Copy exactly the lines from the start of the data below through the one that carries "ZrO2 with the", and only those.
*** Given data ***
fluorinated bixbyite Y2O3(111), with 3.1 F per nm², ligand transfer F* + Si(CH3)4 → CH3* + SiF(CH3)3, which hands CH3 to a top Y atom (originally bonded to 3 O and 3 F), 1.94 nm² cell by r²SCAN+rVV10 (remark: not checked against measurements) -> E_ads before reaction (negative = bound) -0.49 eV, energy of the separated products relative to the separated reactants 1.36 eV, reaction energy from the separated reactants to the adsorbed products, before desorption 0.36 eV, reaction energy of the product desorption step 1.00 eV
ZrO2 with the monoclinic P21/c structure, Be acceptors on 9.38% of the cation sublattice, O-site vacancies (4.69%) providing charge compensation, cell and ions relaxed to zero stress, single Zr29Be3O61 SQS cell by PBEsol -> ⟨ε^S⟩, static relative permittivity 19.0, minimum principal static dielectric constant (clamped, constant strain) 16.7, ε_2^S (static, ε_1^S ≤ ε_2^S ≤ ε_3^S, principal values) 19.8, highest principal static relative permittivity at constant strain 20.5
CH3NHCH2 on W(110) by r²SCAN+rVV10//rev-vdW-DF2 (remark: the same calculation in rev-vdW-DF2 missed its lab check) -> ΔE_form with CH4, NH3 and H2 gases as the energy reference 0.50 eV
vapor-phase elimination of atomic O from AlO2 to give AlO by r²SCAN-D4//ωB97X-D3(BJ) (remark: not checked against measurements) -> bond dissociation energy at 0 K 4.03 eV
gas-phase reaction Se(iBu)2 → SeH(iBu) + Me2C=CH2 by r²SCAN-D4//PBE0-D3(BJ) (remark: not checked against measurements) -> enthalpy of activation at 298 K (one step) 249.5 kJ/mol
B2 NiAl (space group Pm-3m), Be on Al's site by RPBE (remark: not checked against measurements) -> one third of the trace of the isotropic elastic dipole tensor, Tr(P)/3 (positive if the defect expands the lattice) -5.2 eV
RuOF4* + BH2* → RuOF3* + BH2F* on Ru(0001) by optB88-vdW//rev-vdW-DF2 (remark: the same calculation in rev-vdW-DF2 missed its lab check) -> transition-state energy relative to the separately adsorbed reactants 0.59 eV
α-cristobalite SiO2 (101) with silanol number α_OH = 4.9 nm⁻² (single silanols), Hf atom (in C8H19HfN2; bonded to 2 N and C, and to 2 O of the surface) of the adsorbed product of the step O-Hf(NEt2)3* → O-Hf(NEt2)(NEtCHMe)* + HNEt2 (earlier: Hf(NEt2)4 binds at O-H and loses NEt2 as HNEt2), adsorbed at an areal density of 0.61/nm² by PBEsol ΔSCF on r²SCAN+rVV10 geometries (remark: not checked against measurements; the product may have lower forms; less sure for a transition metal in a compound) -> core-level Hf 4f7/2 binding-energy shift (relative to Hf bonded to 4 N in gaseous Hf(NEt2)4) 0.72 eV
Si (elemental silicon), C-vacancy complex (VSi–CSi), charge -1, spin 1/2, about Cs symmetry, nucleus: C with 3 Si at 1.86 Å, part of the defect, 4.35 Å from the atom with the most spin by DD-PBE0 on HSE06 geometries -> isotropic ¹³C hyperfine coupling constant 4.77 MHz, axial component b of the carbon-13 hyperfine tensor (A∥ = a + 2b) 2.52 MHz, spin-up minus spin-down electron count in the atom's Voronoi cell 0.026 electrons
clean Rh(111), O atom (in CO; bonded to C; one of 2 alike) of reacted W(CO)6 (split into C4O4W (on Rh) and 2 × CO (on Rh)), adsorbed at an areal density of 1.01/nm² by r²SCAN ΔSCF on r²SCAN+rVV10 geometries (remark: its lab check passed, but had no case like this; other products may be lower) -> E_B(O 1s) (E_F = 0, calibrated to one experimental line) 530.30 eV
amorphous Al2O3 with 7.2 OH per nm², tricarbonyl(cycloheptatriene)molybdenum adsorbed on a full inhibitor layer of ethanol (bound by EtOH + OH* → C2H5O* + H2O; 5.4 per nm²), 1.11 nm² cell by transition-state theory on ωB97M-V//r²SCAN+rVV10 (remark: not checked against measurements; one patch of a glass that a learned potential made; the slab has a lower form; with estimated vibrations) -> k_B T² d ln k_des/dT for molecular desorption at 250 °C 0.66 eV, base-10 logarithm of the rate constant for desorption of the intact molecule in s⁻¹ at 150 °C 10.1, base-10 logarithm of the rate constant for desorption of the intact molecule in s⁻¹ at 250 °C 11.6, base-10 logarithm of the rate constant for desorption of the intact molecule in s⁻¹ at 350 °C 12.6
HfO2/SiO2 on Si(001) (model 2), Si dangling bond (backed by three Si) (charge +1; 1.1 Å into the Si from the Si/SiO2 interface at the channel's upper face; nearest its centre are Si at 0.0 Å, Si at 2.3 Å and Si at 2.3 Å) in a stack by PBEsol on HSE06 geometries (remark: atoms' shifts narrowly missed their lab check; one small model of the interface) -> change in initial-state Si 2p binding energy caused by the defect at one atom 3.5 Å from its centre 0.21 eV, change in initial-state Si 2p binding energy caused by the defect at one atom 3.6 Å from its centre 0.22 eV, change in initial-state Si 2p binding energy caused by the defect at one atom 3.7 Å from its centre 0.17 eV, change in initial-state Si 2p binding energy caused by the defect at one atom 3.8 Å from its centre 0.18 eV, change in initial-state Si 2p binding energy caused by the defect at one atom 3.9 Å from its centre 0.20 eV, change in initial-state Si 2p binding energy caused by the defect at one atom 4.1 Å from its centre 0.26 eV
adsorption structure of HfCl4 on bare, non-hydroxylated β-Si3N4(10-10), undissociated, 0.76 molecules/nm² by r²SCAN+rVV10 (remark: partly dissociated, with a bond stretched by over 18%; at best metastable, as a reacted form is lower in r2SCAN+rVV10) -> Bader charge on the adsorbate (net, positive for electron loss) -0.12 e, adsorbate-induced shift of the vacuum level -0.30 eV
surface-hydroxylated m-HfO2(-111) (2.3 OH_t and 2.3 OH_br per nm²), C atom (in C7H9Ru; bonded to 2 H and 2 C) of the adsorbed product of the step O-H* + Ru(EtCp)(dmpd) → O-Ru(EtCp)* + Hdmpd (dmpd = 2,4-dimethylpentadienyl), adsorbed at an areal density of 0.76/nm² by r²SCAN+rVV10 (remark: the product may have lower forms) -> shortest C-H bond distance 1.09 angstrom, max. C-H bond distance 1.10 angstrom, shortest C-C bond distance 1.50 angstrom, longest C–C bond 1.52 angstrom, vertical distance above the highest heavy atom of the adsorbate-free surface 2.5 angstrom
Ge dangling-bond defect of the Ge_2O≡Ge type near the interface of GeO2 on Ge(001), 0.9 Å into the Ge from interface 1, total charge 0, reaction: Ge-H + HF → Ge-F + H2 by HSE06 (remark: one path at one site in one model; not checked against measurements) -> E_a,fwd 1.74 eV, reverse barrier 1.69 eV, E_FS − E_IS 0.05 eV
amorphous 3:1:2 indium-gallium-zinc oxide, O atom (bonded to 1 In, 1 Ga and 1 Zn; 2.38 Å from the defect) at an O vacancy holding two H (charge 0; as two H on metals; the missing O was bonded to 2 In, 1 Ga and 1 Zn; nearest metals In at 2.1 Å, In at 2.1 Å, Ga at 2.3 Å, Zn at 2.8 Å and Ga at 3.3 Å) by LAK on r²SCAN geometries (remark: such values missed their lab check; a learned potential made the glass; includes a lasting rearrangement of the glass) -> ¹⁷O QCC (C_Q) 5.22 MHz
GeO2 (amorphous), reaction Ge-O + HF → Ge-F + H-O of one molecule with one Ge-O bond, for cleavage of one 1.76 Å bond selected for a low transition-state energy, where the attacked Ge has 4 O neighbors and the departing O has 2 Ge neighbors, with an Ge–O–Ge angle of 110° by r²SCAN on r²SCAN+rVV10 geometries (remark: not checked against measurements; a learned potential made the glass; other bonds change too) -> initial-state energy (molecule next to the bond) referenced to the free gas and the bare glass -0.57 eV
fragmentation of adsorbed Ta(CH3)2 into Ta(CH3) and CH3 adspecies on Si-terminated TaSi2(10-12) by harmonic transition-state theory on rev-vdW-DF2 (remark: this method missed its lab check on barriers) -> log₁₀ of the forward rate constant k_f (s⁻¹) at 200 °C 10.1, log₁₀ of the forward rate constant k_f (s⁻¹) at 300 °C 10.5, log₁₀ of the forward rate constant k_f (s⁻¹) at 400 °C 10.8, base-10 logarithm of the per-site reverse rate constant in s⁻¹ at 300 °C and unit coverages 6.1
VN (vanadium(III) nitride) (space group P-6m2), Co diffusing by the vacancy mechanism, replacing vanadium, with a vanadium-site vacancy as its partner by optB86b-vdW on r²SCAN geometries (remark: not checked against measurements) -> solute–vacancy binding energy (positive = attractive) 0.18 eV
V_O in a TaN(001)-electrode stack of amorphous HfO2, amorphous HfO2 region, 5.7 Å away from the last atomic plane of the electrode at interface 2, bonded to 4×Hf, 8.0×10¹³ cm⁻² by r2SCAN (remark: one site in one model; not checked against measurements) -> defect formation energy, E_F set by the metal electrode, μ from the total energy of the O2 molecule 6.44 eV, O scavenging energy, site to electrode interstitial (negative if favorable) 5.42 eV, energy change on transferring O from this site to a pre-existing N vacancy in the gate metal (negative if favorable) 4.53 eV, reaction energy for moving this site's oxygen atom to the nearer interface (negative = exothermic) 2.23 eV
pristine surface of amorphous InGaZnO4, I atom (in H2ISi; bonded to Si) of reacted SiH2I2 (split into H2ISi (on O) and I (on Zn)), adsorbed at an areal density of 0.86/nm² by PBEsol ΔSCF on r²SCAN+rVV10 geometries (remark: not checked against measurements; one small patch, and a learned potential made the glass; other products may be lower) -> I 3d5/2 BE shift (reference: I attached to Si in SiH2I2 vapor) -0.77 eV
Co native oxide surface model: wurtzite CoO(0001), 5.7 OH/nm², all bridging, reaction Ru(tmm)(CO)3 → C7H5O3Ru* + H* (by C-H scission; Ru(tmm)(CO)3 = tricarbonyl(trimethylenemethane)ruthenium) at a full inhibitor layer of acetic acid (bound by AcOH + OH* → C2H3O2* + H2O; 5.7 per nm²), 1.40 nm² of surface per supercell by HSE06-D3(BJ)//r²SCAN+rVV10 (remark: not checked against measurements; from a constrained structure, not a true saddle) -> E_TS − E(separated reactants) 3.16 eV, activation energy E_a referenced to the adsorbed state 3.58 eV, transition-state destabilization by the inhibitor (positive if raised), inhibited minus uninhibited surface at their respective best sites 2.89 eV
a (100) superlattice of rutile TiO2 and HfO2, 3 and 3 cation planes in turn, stress-free, space group P2, the ideal rutile cell's axes, single domain at 0 K and fixed strain by r²SCAN+rVV10 with PBEsol's Born charges and ε∞ (remark: this method missed its lab check; the cell is polar, so this may be a frozen ferroelectric's response; undoped rutile TiO2 comes out much too soft) -> average total (electronic + ionic) dielectric constant 39.4, static ε_r normal to the layers 36.6, a-axis static dielectric constant 36.6, static permittivity ε_b 45.0, static permittivity parallel to the c axis 36.7
surface dissociation step H2(ad) → 2 H(ad) on molybdenum(110) by harmonic transition-state theory on rev-vdW-DF2 (remark: this method missed its lab check on barriers; it probably has a faster way to split) -> log₁₀ of the forward rate constant k_f (s⁻¹) at 200 °C 12.9, log₁₀ of the forward rate constant k_f (s⁻¹) at 300 °C 13.0, log₁₀ of the forward rate constant k_f (s⁻¹) at 400 °C 13.0, base-10 logarithm of the per-site reverse rate constant in s⁻¹ at 300 °C and unit coverages 4.7, log₁₀ of the surface reaction probability per collision from the gas phase at 300 °C 0.0
m-zirconium(IV) oxide, C-for-O substitution (CO), charge +1, spin 1/2, on the O site with 3 Zr at a mean 2.09 Å, about C1 symmetry, nucleus: Zr with 7 O at 2.04 to 2.31 Å, 3.22 Å from the atom with the most spin by r²SCAN on HSE06 geometries (remark: this charge is never the stable one; the isotropic part lacks core polarization; in a test radical the isotropic part was over 25% off the all-electron value) -> Zr-91 spin-dipolar hyperfine constant A_dip (A∥ = A_iso + 2A_dip) -1.60 MHz
the gas-phase dissociative electron attachment e⁻ + SiMe3(OH) → SiMe2(OH)⁻ + CH3 by ωB97M-V//ωB97X-D3(BJ) (remark: not checked against measurements) -> thermodynamic threshold (T = 0 K) 3.05 eV
wurtzite cadmium(II) selenide (space group P63mc), B-for-Se substitution (BSe) by DD-RSH-CAM -> r_min(B–Se), charge state q = +3 1.98 angstrom, off-centre displacement of the B atom at charge +3 2.85 angstrom, r_min(B–Cd), charge state q = 0 2.42 angstrom, off-centre displacement of the B atom at charge 0 0.02 angstrom, r_min(B–Cd), charge state q = -1 2.28 angstrom, off-centre displacement of the B atom at charge -1 0.04 angstrom
Cu2O(100) with a bridging OH density of 5.6 nm⁻², as a model of the native oxide on Cu, reaction C3H9OSi* + H2O → C3H10OSi + OH* at a full inhibitor layer of (dimethylamino)trimethylsilane (bound by SiMe3(NMe2) + H* → SiC3H9* + C2H7N; 2.8 per nm²), 1.43 nm² of surface per supercell by HSE06-D3(BJ)//r²SCAN+rVV10 (remark: r2SCAN+rVV10 missed its lab check on layers' densities and losses; the gaseous product is hardly bound there) -> reaction energy with the products still adsorbed, referenced to the separated reactants 0.82 eV
hydrolytic cleavage of the tungsten–oxygen bond of the WO3 model compound WO2(OH)-OWO2OH by H2O in an aqueous medium, hydrolysis pathway, in pure water, 3 extra water molecules treated explicitly by PBE0-D3(BJ)/SMD//B3LYP-D4 (remark: this method missed its lab check; includes the metal's uptake of water; the metal may hold too few waters; forms with a further bridge, which can be much lower, were left out) -> reactant-complex free energy at 25 °C, referenced to the free reactants -32.4 kJ/mol, free energy barrier to W–O bond breaking measured from the isolated reactants at 25 °C 2.1 kJ/mol, ΔG of the product complex vs. separated reactants (25 °C) -14.7 kJ/mol
Si0.5Ge0.5(100)-2×1 capped with one Cl per dimer atom, etch step (*Ge)(*Si)SiCl2 + HCl(g) → (*Si)SiCl3 + *GeH (HCl breaking the Si-Ge back bond; once the site has reacted with 1 Cl2), periodic surface cell, 1.22 nm² in area by HSE06-D3(BJ)//r²SCAN+rVV10 with a ωB97M-V cluster correction (remark: r2SCAN+rVV10 missed its lab check on barriers; a lower path may exist; includes the strain of a crowded layer; one random arrangement of the alloy) -> activation energy E_a, referenced to the adsorbed state 2.14 eV, transition-state energy vs. reactants at infinite separation 1.96 eV, effective barrier, defined as the largest rise from any state to a later state 2.14 eV
Sc-substituted wurtzite AlN (25% of all cation sites) with neighboring c-plane cation layers filled one by one, zero stress, Al36Sc12N48 supercell, homogeneous polarization switching via the layered hexagonal phase by HSE06 on r²SCAN+rVV10 geometries (remark: not checked against measurements) -> ΔE_sw (switching barrier) 146.2 meV per formula unit
gas-phase dissociative ionization e⁻ + ZnEt(iBu) → ZnEt⁺ + iBu + 2 e⁻ by ωB97M-V//ωB97X-D3(BJ) (remark: not checked against measurements) -> thermodynamic threshold (T = 0 K) 9.92 eV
***
Result of the task
fluorinated bixbyite Y2O3(111), with 3.1 F per nm², ligand transfer F* + Si(CH3)4 → CH3* + SiF(CH3)3, which hands CH3 to a top Y atom (originally bonded to 3 O and 3 F), 1.94 nm² cell by r²SCAN+rVV10 (remark: not checked against measurements) -> E_ads before reaction (negative = bound) -0.49 eV, energy of the separated products relative to the separated reactants 1.36 eV, reaction energy from the separated reactants to the adsorbed products, before desorption 0.36 eV, reaction energy of the product desorption step 1.00 eV
ZrO2 with the monoclinic P21/c structure, Be acceptors on 9.38% of the cation sublattice, O-site vacancies (4.69%) providing charge compensation, cell and ions relaxed to zero stress, single Zr29Be3O61 SQS cell by PBEsol -> ⟨ε^S⟩, static relative permittivity 19.0, minimum principal static dielectric constant (clamped, constant strain) 16.7, ε_2^S (static, ε_1^S ≤ ε_2^S ≤ ε_3^S, principal values) 19.8, highest principal static relative permittivity at constant strain 20.5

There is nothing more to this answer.